Assignment = Below are some records. Print exactly the lines between the one holding "Relaxed structures from" and the one holding "F 1.165 1.945 2.465", inclusive, and nothing else.

Collected data:

—————

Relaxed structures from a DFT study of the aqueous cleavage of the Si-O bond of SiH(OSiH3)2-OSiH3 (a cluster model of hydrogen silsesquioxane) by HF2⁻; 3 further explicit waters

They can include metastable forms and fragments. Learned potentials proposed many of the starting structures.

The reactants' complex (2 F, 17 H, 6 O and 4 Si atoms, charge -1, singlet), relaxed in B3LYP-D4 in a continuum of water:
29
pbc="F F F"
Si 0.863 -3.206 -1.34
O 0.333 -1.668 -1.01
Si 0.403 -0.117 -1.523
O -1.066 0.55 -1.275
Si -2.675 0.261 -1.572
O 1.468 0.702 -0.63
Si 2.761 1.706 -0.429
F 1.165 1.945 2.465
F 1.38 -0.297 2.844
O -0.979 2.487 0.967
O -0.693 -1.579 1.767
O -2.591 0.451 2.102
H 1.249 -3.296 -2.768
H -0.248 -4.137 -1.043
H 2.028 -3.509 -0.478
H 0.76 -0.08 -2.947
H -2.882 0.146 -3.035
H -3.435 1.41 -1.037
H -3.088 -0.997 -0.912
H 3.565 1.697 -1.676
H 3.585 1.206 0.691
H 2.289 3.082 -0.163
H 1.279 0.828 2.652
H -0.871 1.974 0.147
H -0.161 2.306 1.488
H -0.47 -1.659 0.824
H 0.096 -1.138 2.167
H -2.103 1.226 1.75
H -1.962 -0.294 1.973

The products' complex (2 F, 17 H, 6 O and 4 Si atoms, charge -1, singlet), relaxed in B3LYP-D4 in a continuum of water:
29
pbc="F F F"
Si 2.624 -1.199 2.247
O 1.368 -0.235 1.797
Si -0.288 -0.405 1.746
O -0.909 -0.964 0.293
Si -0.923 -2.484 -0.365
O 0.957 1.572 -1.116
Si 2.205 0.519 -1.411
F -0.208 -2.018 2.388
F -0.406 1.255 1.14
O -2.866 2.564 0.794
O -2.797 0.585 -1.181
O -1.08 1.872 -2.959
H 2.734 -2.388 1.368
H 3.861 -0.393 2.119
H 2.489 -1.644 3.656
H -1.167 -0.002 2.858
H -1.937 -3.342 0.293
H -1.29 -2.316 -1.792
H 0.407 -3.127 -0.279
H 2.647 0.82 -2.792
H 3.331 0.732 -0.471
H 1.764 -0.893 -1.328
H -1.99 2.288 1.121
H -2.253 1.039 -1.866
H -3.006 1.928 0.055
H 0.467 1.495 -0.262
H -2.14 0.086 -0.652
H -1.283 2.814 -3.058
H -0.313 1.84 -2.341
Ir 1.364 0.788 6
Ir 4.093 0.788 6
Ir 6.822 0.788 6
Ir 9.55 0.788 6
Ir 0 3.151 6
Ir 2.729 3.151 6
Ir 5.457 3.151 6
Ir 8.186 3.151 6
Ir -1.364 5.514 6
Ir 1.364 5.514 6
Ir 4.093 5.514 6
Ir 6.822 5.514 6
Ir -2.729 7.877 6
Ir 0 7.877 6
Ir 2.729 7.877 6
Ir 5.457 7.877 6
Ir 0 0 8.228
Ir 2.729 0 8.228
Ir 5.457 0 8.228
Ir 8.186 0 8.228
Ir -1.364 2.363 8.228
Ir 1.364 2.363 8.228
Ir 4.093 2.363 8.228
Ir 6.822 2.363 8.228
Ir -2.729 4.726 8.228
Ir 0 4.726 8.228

—————

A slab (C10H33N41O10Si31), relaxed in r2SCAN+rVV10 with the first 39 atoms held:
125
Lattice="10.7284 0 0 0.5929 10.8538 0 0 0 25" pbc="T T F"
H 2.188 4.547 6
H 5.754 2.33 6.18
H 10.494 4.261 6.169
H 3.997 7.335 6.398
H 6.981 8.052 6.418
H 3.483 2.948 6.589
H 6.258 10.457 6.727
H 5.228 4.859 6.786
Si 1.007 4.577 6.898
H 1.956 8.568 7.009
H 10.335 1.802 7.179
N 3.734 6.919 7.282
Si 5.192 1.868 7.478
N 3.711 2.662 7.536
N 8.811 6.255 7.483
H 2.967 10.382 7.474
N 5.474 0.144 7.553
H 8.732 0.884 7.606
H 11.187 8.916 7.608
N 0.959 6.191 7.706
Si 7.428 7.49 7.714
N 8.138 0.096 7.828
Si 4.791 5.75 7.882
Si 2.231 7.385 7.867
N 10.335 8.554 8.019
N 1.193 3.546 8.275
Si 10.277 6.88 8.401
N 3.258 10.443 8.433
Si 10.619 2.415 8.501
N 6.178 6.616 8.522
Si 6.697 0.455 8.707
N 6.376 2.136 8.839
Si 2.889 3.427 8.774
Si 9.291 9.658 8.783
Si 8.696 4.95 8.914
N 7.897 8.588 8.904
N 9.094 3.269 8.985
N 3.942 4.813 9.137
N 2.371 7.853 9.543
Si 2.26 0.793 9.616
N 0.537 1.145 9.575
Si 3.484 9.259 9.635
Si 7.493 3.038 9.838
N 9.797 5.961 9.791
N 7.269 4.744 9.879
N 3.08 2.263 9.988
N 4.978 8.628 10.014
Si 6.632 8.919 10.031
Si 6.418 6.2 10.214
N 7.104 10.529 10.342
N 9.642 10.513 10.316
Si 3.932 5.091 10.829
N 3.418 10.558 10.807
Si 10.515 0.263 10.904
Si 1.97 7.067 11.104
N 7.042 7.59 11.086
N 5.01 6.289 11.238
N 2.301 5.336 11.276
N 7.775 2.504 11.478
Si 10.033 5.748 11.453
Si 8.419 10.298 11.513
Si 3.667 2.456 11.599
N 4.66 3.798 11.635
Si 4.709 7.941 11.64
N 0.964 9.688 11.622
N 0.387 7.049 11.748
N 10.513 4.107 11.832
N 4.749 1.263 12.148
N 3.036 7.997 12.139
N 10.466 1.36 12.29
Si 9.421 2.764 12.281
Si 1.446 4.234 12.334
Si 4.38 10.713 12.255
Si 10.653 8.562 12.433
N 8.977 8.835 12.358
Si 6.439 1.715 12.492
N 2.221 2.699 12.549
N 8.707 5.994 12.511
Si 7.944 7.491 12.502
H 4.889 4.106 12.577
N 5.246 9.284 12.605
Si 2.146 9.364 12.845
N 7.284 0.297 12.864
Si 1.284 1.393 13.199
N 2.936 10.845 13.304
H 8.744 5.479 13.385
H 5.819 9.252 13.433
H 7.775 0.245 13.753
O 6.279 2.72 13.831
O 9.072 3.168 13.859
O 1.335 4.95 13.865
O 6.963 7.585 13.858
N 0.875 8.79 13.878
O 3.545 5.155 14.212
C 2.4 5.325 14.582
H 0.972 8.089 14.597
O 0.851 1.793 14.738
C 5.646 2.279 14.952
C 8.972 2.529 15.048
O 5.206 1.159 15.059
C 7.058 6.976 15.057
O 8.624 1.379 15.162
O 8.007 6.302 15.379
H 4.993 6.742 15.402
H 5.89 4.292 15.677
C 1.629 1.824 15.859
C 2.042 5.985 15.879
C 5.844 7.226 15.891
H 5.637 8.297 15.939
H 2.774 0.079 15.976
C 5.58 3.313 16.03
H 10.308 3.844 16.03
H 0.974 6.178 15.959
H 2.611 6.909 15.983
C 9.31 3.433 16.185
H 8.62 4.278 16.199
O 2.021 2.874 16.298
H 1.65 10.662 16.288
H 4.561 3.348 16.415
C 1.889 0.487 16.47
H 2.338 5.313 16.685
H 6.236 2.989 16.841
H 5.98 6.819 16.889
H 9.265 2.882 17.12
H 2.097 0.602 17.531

—————

Response below =
Relaxed structures from a DFT study of the aqueous cleavage of the Si-O bond of SiH(OSiH3)2-OSiH3 (a cluster model of hydrogen silsesquioxane) by HF2⁻; 3 further explicit waters

They can include metastable forms and fragments. Learned potentials proposed many of the starting structures.

The reactants' complex (2 F, 17 H, 6 O and 4 Si atoms, charge -1, singlet), relaxed in B3LYP-D4 in a continuum of water:
29
pbc="F F F"
Si 0.863 -3.206 -1.34
O 0.333 -1.668 -1.01
Si 0.403 -0.117 -1.523
O -1.066 0.55 -1.275
Si -2.675 0.261 -1.572
O 1.468 0.702 -0.63
Si 2.761 1.706 -0.429
F 1.165 1.945 2.465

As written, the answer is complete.